▸ Work order: Copy each line of the records below that has "slab" in it.

▸ Provided records:
Relaxed surfaces of Sc2SbSe (Pbam)

Miller indices refer to the conventional cell with roughly a = 6.9 Å, b = 13.6 Å, c = 4.0 Å. A slab's termination, or an adsorbate's site, needn't be the most stable one. Unless it was free, the lattice is the bulk crystal's, which may come from another functional.

A (111) slab (16 Sb, 32 Sc and 16 Se atoms), relaxed in r2SCAN:
64
Lattice="7.961 0 0 2.0357 13.9858 0 0 0 30.5892" pbc="T T F"
Sc 2.264 9.581 8.033
Sb 7.834 10.714 8.671
Se 4.007 11.277 8.676
Sc 5.402 8.961 9.33
Se 6.881 6.773 9.369
Sb 2.906 7.335 9.569
Sc 1.989 12.106 10.373
Sc 5.877 12.074 10.414
Sc 0.808 5.262 10.493
Sc 4.917 5.269 10.478
Sc 8.315 8.621 10.827
Sb 6.858 3.128 10.853
Se 2.832 3.62 10.883
Sc 4.413 1.665 11.563
Se 7.879 13.352 11.559
Sb 3.988 13.845 11.754
Sb 5.835 9.743 12.071
Se 1.889 10.292 12.239
Sc 3.336 8.084 12.513
Sc 7.432 0.968 12.94
Se 4.86 6.013 12.973
Sb 8.784 6.597 13.024
Sc 2.824 4.358 13.571
Sc 6.841 4.38 13.617
Sc 3.876 11.38 13.635
Sc 7.85 11.446 13.609
Sc 6.32 7.852 14.249
Sb 4.901 2.232 14.29
Se 0.813 2.776 14.411
Sc 2.381 0.691 14.696
Se 5.814 12.422 15.073
Sb 1.937 13.018 15.185
Sb 3.807 8.916 15.404
Se 7.89 9.512 15.516
Sc 1.327 7.258 15.893
Se 2.895 5.173 16.178
Sc 5.349 0.096 16.34
Sb 6.768 5.717 16.3
Sc 0.884 3.591 17.018
Sc 4.828 3.569 16.972
Sc 5.855 10.488 16.98
Sc 1.868 10.555 16.954
Sb 2.885 1.351 17.565
Se 6.809 1.935 17.616
Sc 4.237 6.98 17.65
Sc 2.408 13.851 18.077
Se 3.855 11.642 18.35
Sb 7.87 12.191 18.518
Sb 1.756 8.09 18.835
Sc 7.256 6.283 19.026
Se 5.826 8.583 19.031
Se 0.876 4.329 19.706
Sb 4.811 4.821 19.736
Sc 5.39 13.313 19.762
Sc 2.9 2.687 20.096
Sc 6.752 2.68 20.111
Sc 3.755 9.828 20.217
Sc 7.827 9.86 20.175
Sb 0.802 0.613 21.02
Se 4.788 1.176 21.22
Sc 8.303 12.973 21.259
Se 1.737 10.657 21.913
Sb 5.871 11.22 21.918
Sc 3.48 12.354 22.556

A (041) slab (16 Sb, 32 Sc and 16 Se atoms), relaxed in r2SCAN:
64
Lattice="6.8682 0 0 0 21.0437 0 0 0 25.7644" pbc="T T F"
Se 1.064 5.193 7.38
Se 5.777 0.561 7.721
Sc 6.659 2.999 8.043
Sb 2.375 19.431 8.704
Sb 1.041 9.098 8.76
Sb 5.857 14.675 9.04
Sc 3.633 1.087 9.115
Sc 6.329 6.44 9.051
Sc 2.606 6.56 9.123
Sb 4.435 4.157 9.221
Sc 0.054 11.801 9.24
Sc 4.026 17.001 9.178
Sc 0.682 17.101 9.315
Se 2.332 12.687 9.874
Se 1.293 2.147 10.011
Sc 0.064 20.794 10.059
Se 4.539 7.89 10.4
Sc 3.229 10.225 10.422
Se 5.731 18.414 10.558
Sc 4.059 13.934 11.408
Sb 1.062 5.939 11.457
Sc 6.824 8.76 11.543
Sb 2.381 16.443 11.471
Sc 6.299 3.413 11.561
Sc 0.624 14.043 11.561
Sc 3.431 19.271 11.553
Sc 2.866 3.54 11.673
Sb 4.586 1.009 11.799
Sb 5.717 11.527 11.812
Se 1.171 20.169 12.544
Se 2.235 9.572 12.727
Sc 3.48 7.161 12.83
Sc 0.046 17.724 12.935
Se 5.669 15.313 13.037
Se 4.605 4.716 13.22
Sb 1.151 2.832 13.966
Sb 2.283 13.358 13.953
Sc 6.3 0.301 14.092
Sc 2.865 0.428 14.203
Sc 6.865 5.614 14.212
Sc 4.058 10.842 14.204
Sc 3.39 16.125 14.221
Sb 5.815 8.442 14.293
Sb 4.496 18.946 14.308
Sc 0.625 10.951 14.356
Se 2.297 6.471 15.206
Sc 6.663 14.66 15.342
Se 1.105 16.995 15.364
Sc 3.498 4.091 15.706
Se 4.727 1.694 15.754
Se 5.766 12.198 15.89
Sc 4.116 7.784 16.449
Sc 3.488 13.084 16.524
Sb 1.001 20.728 16.543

▸ Answer below:
Miller indices refer to the conventional cell with roughly a = 6.9 Å, b = 13.6 Å, c = 4.0 Å. A slab's termination, or an adsorbate's site, needn't be the most stable one. Unless it was free, the lattice is the bulk crystal's, which may come from another functional.
A (111) slab (16 Sb, 32 Sc and 16 Se atoms), relaxed in r2SCAN:
A (041) slab (16 Sb, 32 Sc and 16 Se atoms), relaxed in r2SCAN:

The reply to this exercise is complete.